## WORK TO COMPLETE
Having found the line containing "CaMnSnO4 (space group" in the data below, reproduce that line and each one after it to the end, exactly, and include nothing else.

Stored items
########
Crystal & Space group & Functional & Density of states within about 0.4 eV of the Fermi level [states/eV per atom] \\
\hline
Sr$_2$IrCu$_3$Ga$_4$ & #115 & LDA & 0.493 \\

Calculated properties

Within r2SCAN+rVV10 shifted to the HSE06 gap, NaAgUSe3 (space group Cmcm) is found to have a refractive index for 589 nm light polarised parallel to the a-axis of 2.81, a refractive index n along [010] at λ = 589 nm of 2.51 and a refractive index for 589 nm light polarised parallel to the c-axis of 2.97.
CaMnSnO4 (space group Imma, No. 74) was studied in r2SCAN+U, where its second-order elastic constant C44 equals 54.1 GPa, its second-order elastic constant C55 equals 57.3 GPa and its second-order elastic constant C66 equals 12.8 GPa.
Within r2SCAN+U shifted to the HSE06 gap, Ni2PdF6 (space group P42/mnm, No. 136) is found to have a real part of the refractive index at 589 nm with the electric field perpendicular to c of 1.64 and a refractive index for 589 nm light polarised parallel to the c-axis of 1.66.
CaBi3 (space group Cmcm, No. 63) was studied in r2SCAN+rVV10, where its number of 6s electrons per bismuth atom in filled states equals 1.9, its barycentre of the filled part of the Bi 6s band referenced to the Fermi energy equals -10.91 eV, its number of 6p electrons per bismuth atom in filled states equals 3.5 and its barycentre of the filled part of the Bi 6p band referenced to the Fermi energy equals -2.62 eV.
########
## TASK SOLUTION
CaMnSnO4 (space group Imma, No. 74) was studied in r2SCAN+U, where its second-order elastic constant C44 equals 54.1 GPa, its second-order elastic constant C55 equals 57.3 GPa and its second-order elastic constant C66 equals 12.8 GPa.
Within r2SCAN+U shifted to the HSE06 gap, Ni2PdF6 (space group P42/mnm, No. 136) is found to have a real part of the refractive index at 589 nm with the electric field perpendicular to c of 1.64 and a refractive index for 589 nm light polarised parallel to the c-axis of 1.66.
CaBi3 (space group Cmcm, No. 63) was studied in r2SCAN+rVV10, where its number of 6s electrons per bismuth atom in filled states equals 1.9, its barycentre of the filled part of the Bi 6s band referenced to the Fermi energy equals -10.91 eV, its number of 6p electrons per bismuth atom in filled states equals 3.5 and its barycentre of the filled part of the Bi 6p band referenced to the Fermi energy equals -2.62 eV.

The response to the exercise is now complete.